■ TASK OBJECTIVE ■
Only one stretch of the records below should be repeated. It starts with the line containing "centre): -0.84 eV" and goes on through the line containing "remark: not checked against measurements; from", exactly as written.

■ DATA LISTING ■
Computed values

## InGaZnO₄ quenched into the amorphous state at 270 K ps⁻¹, Zn atom (bonded to 5 O; 3.33 Å from the defect) at an O vacancy holding one H (charge -1; as H on metal; the missing O was bonded to 1 In, 1 Ga and 2 Zn; nearest metals Zn at 1.7 Å, Zn at 1.8 Å, Ga at 1.8 Å, In at 2.6 Å and Zn at 3.3 Å)
LAK on r2SCAN geometries results
remark: such values missed their lab check; a learned potential made the glass; it may ionize in a larger cell; metals trap two of the electrons, and in HSE06 such forms are almost never as stable as charge +1
zinc-67 quadrupolar coupling C_Q: 19.8 MHz

## isolated neutral Sn–Hg diatomic system, lowest electronic state found, relative to the separate atoms
scalar-relativistic CCSD(T) results
remark: not checked against measurements
pair potential V(r) at r = 0.9 Å: 530.5 eV
pair potential V(r) at r = 1 Å: 339.2 eV
pair potential V(r) at r = 1.1 Å: 221.5 eV
pair potential V(r) at r = 1.2 Å: 145.2 eV
pair potential V(r) at r = 1.3 Å: 94.30 eV
pair potential V(r) at r = 1.4 Å: 61.11 eV

## electron-impact cracking of SiCl(NH₂)₃ gas to SiCl(NH₂)₂⁺ + NH₂ + 2e⁻
ωB97M-V//ωB97X-D3(BJ) results
remark: not checked against measurements
0 K thermochemical threshold energy: 10.89 eV

## RuAl (ruthenium aluminide) [Pm3̄m], (310) cleavage, cut between atomic planes 0.94 Å apart, with Ru and Al outermost on both sides
DFT (r2SCAN) results
remark: r2SCAN probably overstates the clean faces' magnetism
largest site magnetic moment with the two halves pulled rigidly apart by 3.6 Å: 1.08 μ_B
maximum atomic moment m_max in the large-separation limit of rigid cleavage: 1.06 μ_B

## monolayer of MoS2, one impact of a neutral 25 eV He atom, incident along the normal, on a line that passes 1.44 Å from S at the top and 1.89 Å from S at the top, slab at 0 K, depths below the host's highest atom, negative above it
r2SCAN molecular dynamics results
remark: one trajectory, not a mean
kinetic energy of the target slab 69.6 fs into the simulation: 0.40 eV

## 4H-SiC [P63mc], interstitial O, 4H polytype, charge -2
DFT (r2SCAN) results
remark: such values missed their lab check; the frozen core may make Si's shifts 10 to 20% too large
ΔE_B(Si 2p) relative to the perfect crystal (initial state, mean of 4 atoms 1.8 Å from the defect centre): -0.74 eV
ΔE_B(Si 2p) relative to the perfect crystal (initial state, mean of 5 atoms 3.6 Å from the defect centre): -0.84 eV

## WO₃ (tungsten trioxide) [P2₁/c], Ge_W center
DFT (r2SCAN) results
number of unpaired electrons per defect of charge +3: 1
number of unpaired electrons per defect of charge +2: 0.0
number of unpaired electrons per defect of charge -2: 0.0
Ge site-projected magnetic moment inside the PAW augmentation sphere, defect charge +3: -0.01 μ_B

## bare W(110), reaction Hf(NMe2)4 → Hf(NMe2)3* + NMe2* (Hf(NMe2)4 = tetrakis(dimethylamido)hafnium) at a full inhibitor layer of ethanol (bound by EtOH → C2H5O* + ½ H2; 6.7 per nm²), less one molecule per cell,, 1.48 nm² cell, gas at 10 Pa
transition-state theory on optB88-vdW//r2SCAN+rVV10 results
remark: not checked against measurements; from a constrained structure, not a true saddle; its electronic state is in doubt; the final products' energy is unknown; the reference layer relaxed to a lower form; with estimated vibrations
log10 of the net rate per site in s⁻¹ at 150 °C, for this reaction in the absence of competing ones: -34.1
log10 of the net rate per site in s⁻¹ at 250 °C, for this reaction in the absence of competing ones: -28.9
log10 of the net rate per site in s⁻¹ at 350 °C, for this reaction in the absence of competing ones: -25.4

## clean TiN(100) surface, MoOCl4 adsorbed on a full inhibitor layer of acetylacetone (enol) (bound by Hacac → C5H7O2* + ½ H2; 3.4 per nm²), less one molecule per cell,, 1.78 nm² cell, gas at 10 Pa
transition-state theory on optB88-vdW//r2SCAN+rVV10 results
remark: not checked against measurements; its electronic state is in doubt; with estimated vibrations
log10 of the equilibrium fractional coverage by the intact molecule at 400 °C, ignoring reactions: 0.0

## complex between the products MoH(O)F₃ and SiF(OSiH₃)₃ of the gas-phase reaction of MoOF₄ with SiH(OSiH₃)₃, singlet; second reactant: a molecular model of a hydride; surface modeled: silica
ωB97M-V//ωB97X-D3(BJ) results
remark: not checked against measurements
H(298 K) − ΣH(free reactants, 298 K): -88.6 kJ/mol

## surface-bound Al(2,4-pentanedionate)Cl₂ on IrAl (110), Al/Ir-terminated, acac: acetylacetonate
detailed balance with unit sticking on rev-vdW-DF2 results
remark: this method missed its lab check on binding energies; some starts fell apart, so it may be short-lived
log10 of the desorption rate constant in s⁻¹ at 200 °C: 1.9
log10 of the desorption rate constant in s⁻¹ at 300 °C: 5.2
log10 of the desorption rate constant in s⁻¹ at 400 °C: 7.5

## wurtzite BeO with Zn on 41.7% of the cation sites, stress-free, one quasi-random Be28Zn20O48 cell
DFT (PBEsol) results
remark: not checked against measurements
longitudinal acoustic velocity along c (open circuit): 8.45 km/s

## Si0.5Ge0.5(100)-(2×1), with one H on each dimer atom, etch step (*Ge)2(*SiH)GeH + HF(g) → (*Ge)(*SiH)GeHF + *GeH (HF breaking the Ge-Ge back bond), 1.22 nm² cell
transition-state theory on r2SCAN+rVV10 results
remark: this method missed its lab check on barriers; one random arrangement of the alloy
log10(rate/s⁻¹) per free site, from the gas at 1 Torr and 25 °C: -20.7
log10(rate/s⁻¹) per free site, from the gas at 1 Torr and 250 °C: -10.5
log10(rate/s⁻¹) per free site, from the gas at 1 Torr and 600 °C: -4.9
log10(k/s⁻¹) from the adsorbed state at 25 °C: -15.2
log10(k/s⁻¹) from the adsorbed state at 250 °C: -3.6

## dried amorphous SiO₂ with 1.4 × 10¹⁴ free OH/cm² and strained, exposed surface Si, reaction MoOCl4 → MoOCl4* (with its Mo=O added across a bond of the surface's Si, which opens), 1.45 nm² cell, gas at 10 Pa
transition-state theory on rev-vdW-DF2//r2SCAN+rVV10 results
remark: this method missed its lab check on sticking probabilities; one patch of a glass that a learned potential made; the slab has a lower form; with estimated vibrations
lg(k/s⁻¹) for the reaction starting from the adsorbed state, 250 °C: 8.4

## gaseous SnHEt3, name: triethylhydridotin
ωB97M-V//ωB97X-D3(BJ) results
change in cation energy upon geometry optimization from the neutral structure: -0.90 eV

## zincblende indium phosphide, Hᵢ center, charge -1, atom: P with 4 In at 2.53 to 2.56 Å, 3.0 Å from the defect
HSE06 ΔSCF on r2SCAN geometries results
remark: such values missed their lab check, which had only other elements; one k-point can split like atoms by about 0.3 eV
P 2p binding energy shift with respect to the pristine bulk: -0.44 eV

## Mo(CO)₆ adsorbate on the clean (111) surface of copper, coverage 1.14 per nm², intact
r2SCAN+rVV10 results
remark: this method missed its lab check; at best metastable, as a reacted form is lower in r2SCAN+rVV10
adsorption energy E_ads (negative = exothermic): -0.46 eV

## isolated neutral Si–Mn diatomic system, lowest electronic state found, relative to the separate atoms
scalar-relativistic LDA results
remark: not checked against measurements
pair potential V(r) at r = 1 Å: 56.68 eV
pair potential V(r) at r = 1.1 Å: 34.24 eV
pair potential V(r) at r = 1.2 Å: 21.03 eV
pair potential V(r) at r = 1.3 Å: 12.42 eV
pair potential V(r) at r = 1.4 Å: 6.821 eV
pair potential V(r) at r = 1.5 Å: 3.060 eV

## Si(100)-(2×1):Cl with one Cl per dimer atom, reaction aniline → NHPh* + H* (by N-H scission, opening one of the surface's Si-Si bonds), 1.18 nm² cell
optB88-vdW//r2SCAN+rVV10 results
remark: r2SCAN+rVV10 missed its lab check on barriers
activation barrier from the adsorbed state: 1.52 eV
apparent barrier (transition state vs. separated reactants): 1.02 eV

## rocksalt-structured AlN with 16.7% of its cation sites taken by Mg and 8.33% by V, stress-free, one quasi-random Al36Mg8V4N48 cell
HSE06 on r2SCAN+rVV10 geometries results
remark: this method missed its lab check
computed VBM–CBM gap (counting any defect levels): 1.50 eV

## one extra H2O molecule (intact or dissociated into two OH groups) in amorphous In-Ga-Zn-O (In:Ga:Zn = 3:1:2), at a site beside a void where it rests at charge 0 as two hydroxyls, with O bonded to Ga at 1.86 Å, Zn at 2.02 Å, and O bonded to In at 2.11 Å, In at 2.33 Å
DD-PBE0 results
remark: a learned potential made the glass; not checked against measurements, and a related check on crystals missed; one site in one model
dissociation energy ΔE_diss (intact molecule → two hydroxyls): -0.74 eV

## adsorbed rhodium cluster of 6 atoms on clean AlN(101̄0), lowest flat-lying form
r2SCAN+rVV10 results
remark: the flat form isn't level
shortest Rh-Rh distance in the cluster: 2.39 angstrom
minimum distance to surface N atoms: 1.98 angstrom
net Bader charge of the cluster: -1.30 e
net spin magnetization of the cluster by Hirshfeld partitioning: 3.8 μ_B
cluster/support interaction energy with the isolated cluster kept at its adsorbed geometry (positive for attraction): 11.30 eV

## gas-phase reaction Mg(acac)2 → Mg(acac) + acac, acac: acetylacetonato
r2SCAN-D4//PBE0-D3(BJ) results
remark: not checked against measurements
bond dissociation enthalpy at 298 K: 513.2 kJ/mol

## MoF₆ adsorbed on an isolated graphene sheet, coverage 0.77 per nm², intact
r2SCAN+rVV10 results
deformation energy of the surface: 0.00 eV
E(adsorbate in adsorbed geometry) − E(relaxed free adsorbate): 0.06 eV
ΔE_int of the deformed adsorbate and slab: -0.67 eV
nonlocal dispersion component of E_ads: -0.20 eV

## amorphous In-Ga-Zn-O (In:Ga:Zn = 5:1:6), O atom (bonded to 2 In and 2 Zn; 3.09 Å from the defect) at an O vacancy (charge 0; the missing O was bonded to 2 In and 2 Zn; nearest metals In at 1.4 Å, Zn at 2.2 Å, Zn at 2.6 Å, Zn at 2.6 Å and In at 2.7 Å)
HSE06 on r2SCAN geometries results
remark: such values missed their lab check; a learned potential made the glass
C_Q(¹⁷O): 2.87 MHz

## a-InGaO (In:Ga = 1:2), O atom (bonded to 1 In and 2 Ga; 3.05 Å from the defect) at interstitial H (charge -1; as a hydroxyl; nearest metals Ga at 2.3 Å, Ga at 2.6 Å, Ga at 2.7 Å, In at 2.8 Å and Ga at 3.1 Å)
HSE06 on r2SCAN geometries results
remark: such values missed their lab check; a learned potential made the glass; metals trap two of the electrons, and in HSE06 such forms are almost never as stable as charge +1; includes a lasting rearrangement of the glass
C_Q(¹⁷O): 5.44 MHz

## amorphous TiO₂ surface with an OH density of 4.1 nm⁻², (1,3-cyclohexadiene)(p-cymene)ruthenium adsorbed, 1.46 nm² cell
HSE06-D3(BJ)//r2SCAN+rVV10 results
remark: not checked against measurements; one patch of a glass that a learned potential made
molecular adsorption energy (negative if bound): -1.56 eV

## gas-phase reaction CH3CH(CH3)CH(CH3)CH3 → 2 CH3CHCH3
r2SCAN-D4//PBE0-D3(BJ) results
remark: not checked against measurements
reaction enthalpy at 298 K: 301.0 kJ/mol

## gas-phase reaction [Zr(OH)4]2 → 2 Zr(OH)4
ωB97M-V//PBE0-D3(BJ) results
remark: not checked against measurements
dissociation enthalpy at 298 K: 136.7 kJ/mol
Gibbs free energy change of the reaction at 298 K and 1 bar: 65 kJ/mol
Gibbs free energy change of the reaction at 500 K and 1 bar: 16 kJ/mol
Gibbs free energy change of the reaction at 700 K and 1 bar: -33 kJ/mol

## α-alumina, Oᵢ center, net spin 1 μB at charge +1 and 0 μB at charge 0
hybrid DFT (HSE06) results
remark: such energies were too low in their lab check
vertical optical emission energy, conduction band to defect, charge +1 before capture: 5.07 eV
vertical absorption energy for exciting a valence band electron to the defect at charge +1: 3.04 eV

## hydroxyl-covered monoclinic HfO₂(1̄11) with OH densities of 2.3 nm⁻² (terminal) and 2.3 nm⁻² (bridging), Xe atom (bonded to Hf of the surface) of reacted XeF2 (split into Xe (on Hf) and 2 × F (on Hf)), coverage 0.76 per nm²
HSE06 ΔSCF on r2SCAN+rVV10 geometries results
remark: its lab check passed, but had no case like this; other products may be lower
Xe 3d5/2 XPS binding energy referred to the vacuum level of the surface before adsorption and calibrated to a single measured peak: 675.66 eV

## amorphous-phase Ga₂O₃, Ga atom (bonded to 4 O at 1.80 to 1.88 Å), defect-free, quenched sample 1
LAK on r2SCAN geometries results
remark: such values missed their lab check; a learned potential made the glass
C_Q (e²qQ/h) of ⁷¹Ga: 16.2 MHz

■ SOLUTION TO THIS PROBLEM ■
ΔE_B(Si 2p) relative to the perfect crystal (initial state, mean of 5 atoms 3.6 Å from the defect centre): -0.84 eV

## WO₃ (tungsten trioxide) [P2₁/c], Ge_W center
DFT (r2SCAN) results
number of unpaired electrons per defect of charge +3: 1
number of unpaired electrons per defect of charge +2: 0.0
number of unpaired electrons per defect of charge -2: 0.0
Ge site-projected magnetic moment inside the PAW augmentation sphere, defect charge +3: -0.01 μ_B

## bare W(110), reaction Hf(NMe2)4 → Hf(NMe2)3* + NMe2* (Hf(NMe2)4 = tetrakis(dimethylamido)hafnium) at a full inhibitor layer of ethanol (bound by EtOH → C2H5O* + ½ H2; 6.7 per nm²), less one molecule per cell,, 1.48 nm² cell, gas at 10 Pa
transition-state theory on optB88-vdW//r2SCAN+rVV10 results
remark: not checked against measurements; from a constrained structure, not a true saddle; its electronic state is in doubt; the final products' energy is unknown; the reference layer relaxed to a lower form; with estimated vibrations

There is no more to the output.